What you will do — Which of the lines below include "high"? Each one should be copied out.

Records provided —
{"formula": "amorphous P0.6Hf0.4O deposited on 1L MoTe2", "xc": "ML-r²SCAN with hybrid band edges", "remark": "a learned potential made the glass; this method failed a lab check", "electron injection barrier [eV]": 1.18}
{"formula": "TiV2N3(013)", "sg": "Immm, No. 71", "xc": "ML-r2SCAN", "vacuum work function [eV]": 3.27}
{"formula": "non-crystalline Ge0.39Sb0.06Te0.55", "xc": "an ML model of a learned potential", "density ρ [g/cc]": 5.59}
{"formula": "Mg in Ag at 600 K", "xc": "ML-r2SCAN", "Gibbs free energy of grain boundary segregation [eV]": -0.14}
{"formula": "Cs2Mn2VO4(AsO4)", "sg": "Cmmm, No. 65", "xc": "ML-r²SCAN+U", "B_0 [GPa]": 48.6}
{"formula": "AlGe7N8", "sg": "Fm-3m, No. 225", "case": "N vacancy migration, path: the easiest", "xc": "ML-r²SCAN on a learned potential's paths", "diffusion barrier [eV]": 2.06}
{"formula": "Mg4In3Ga2As2C", "sg": "Amm2, No. 38", "xc": "ML-r2SCAN", "formation enthalpy [eV atom⁻¹]": -0.23}
{"formula": "non-crystalline Ba0.43Ti0.24Zr0.2Si0.13O1.57", "xc": "ML-r2SCAN", "remark": "a learned potential made the glass", "DC dielectric constant": 14.9}
{"formula": "Be2CdBN3", "sg": "P63/mmc, No. 194", "case": "neutral N monovacancy, under nitrogen-rich conditions", "xc": "ML-r2SCAN", "ΔE_f [eV]": 2.72}
{"formula": "In2AlSnSe6", "sg": "C2/c", "xc": "ML-r²SCAN+rVV10", "ħω_p [eV]": 1.18}
{"formula": "non-crystalline In0.09As0.37Sb0.24S0.3", "xc": "ML-r2SCAN", "remark": "a learned potential made the glass", "DC dielectric constant": 24.5}
{"formula": "ordered CaTe0.25Se0.75", "sg": "P2/c, No. 13", "xc": "ML-r²SCAN and r²SCAN+rVV10", "high-frequency dielectric constant ε_∞": 5.32}
{"formula": "CsNaThF6", "sg": "P-3, No. 147", "xc": "ML-HSE06", "high-frequency dielectric constant ε_∞": 2.14}
{"formula": "Na9Ca9La15SiO38", "sg": "I41/acd, No. 142", "xc": "ML-HSE06", "static dielectric constant": 17.5}
{"formula": "amorphous Sb20Si17Te35Se28", "xc": "ML-r²SCAN+D3", "remark": "a learned potential made the glass", "energy of formation (E_form) [eV atom⁻¹]": -0.14}
{"formula": "Ra2AmTaO6", "sg": "I4/m", "xc": "ML-HSE06", "predicted electronic band gap [eV]": 2.90}
{"formula": "crystalline Pd3Sn on amorphous ZrO2, with 2 O/nm² at the interface", "xc": "ML-r2SCAN", "remark": "a learned potential made the glass", "work of separation W_sep without relaxation [J/m2]": 1.86}
{"formula": "Zr4GaGe7", "sg": "Pmm2", "case": "(112) surface", "xc": "ML-r2SCAN", "vacuum work function [eV]": 4.24}
{"formula": "Zr15MoGe16", "sg": "Cm, No. 8", "xc": "ML-r2SCAN", "B_0 [GPa]": 132}
{"formula": "Ca4Cu3In", "sg": "Pmm2, No. 25", "xc": "ML-r2SCAN", "ħω_p [eV]": 3.98}
{"formula": "BiCuNiSe3", "sg": "P212121, No. 19", "case": "interstitial Cu (Cu_i) diffusion, ion charge: 1, path: the easiest", "xc": "ML-r²SCAN+rVV10 on a learned potential's paths", "diffusion barrier [eV]": 0.21}
{"formula": "In6Ga9O20", "sg": "C2/c", "xc": "ML-r2SCAN", "average electron effective mass [m_e]": 1.14}
{"formula": "Ba2Sr2In9HgPt2", "sg": "Pnma, No. 62", "xc": "ML-r2SCAN", "modulus of rigidity [GPa]": 26.8}
{"formula": "TaCr4Ti5", "sg": "P4/mmm", "xc": "ML-r2SCAN", "B_0 [GPa]": 115}
{"formula": "K5Si5As3P2Se5", "sg": "P21/c, No. 14", "xc": "ML-r2SCAN", "modulus of rigidity [GPa]": 10.3}
{"formula": "Sc5Ge3", "sg": "P63/mcm, No. 193", "case": "Sc/Ge site exchange, charge: 0", "xc": "ML-r2SCAN", "antisite pair formation energy (nearby sites) [eV]": 5.01}
{"formula": "Zn(BF4)2", "sg": "P1, No. 1", "xc": "ML-r²SCAN+rVV10", "formation enthalpy [eV atom⁻¹]": -2.95}
{"formula": "ScAl3–AlGaN2 (0001) interface", "xc": "ML-r2SCAN", "areal energy density of the interface [J/m2]": 0.12}
{"formula": "cubic NaF (100)/cubic GaSb (100) heterojunction, lattice match 2", "xc": "ML-r²SCAN+rVV10 with HSE06 band edges", "E_v(NaF) - E_v(GaSb) [eV]": -5.88}
{"formula": "InAlSe3", "sg": "P61", "case": "(11-20) surface", "xc": "ML-r²SCAN+rVV10", "surface formation energy [J/m2]": 0.53}
{"formula": "YSb on Si(001), with segregated Au", "xc": "ML-r2SCAN", "areal energy density of the interface [J/m2]": 0.88}
{"formula": "Mn4P6ON12", "sg": "I-43m, No. 217", "xc": "ML-r2SCAN", "r2SCAN high-frequency relative permittivity": 4.38}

Answer box —
{"formula": "ordered CaTe0.25Se0.75", "sg": "P2/c, No. 13", "xc": "ML-r²SCAN and r²SCAN+rVV10", "high-frequency dielectric constant ε_∞": 5.32}
{"formula": "CsNaThF6", "sg": "P-3, No. 147", "xc": "ML-HSE06", "high-frequency dielectric constant ε_∞": 2.14}
{"formula": "Mn4P6ON12", "sg": "I-43m, No. 217", "xc": "ML-r2SCAN", "r2SCAN high-frequency relative permittivity": 4.38}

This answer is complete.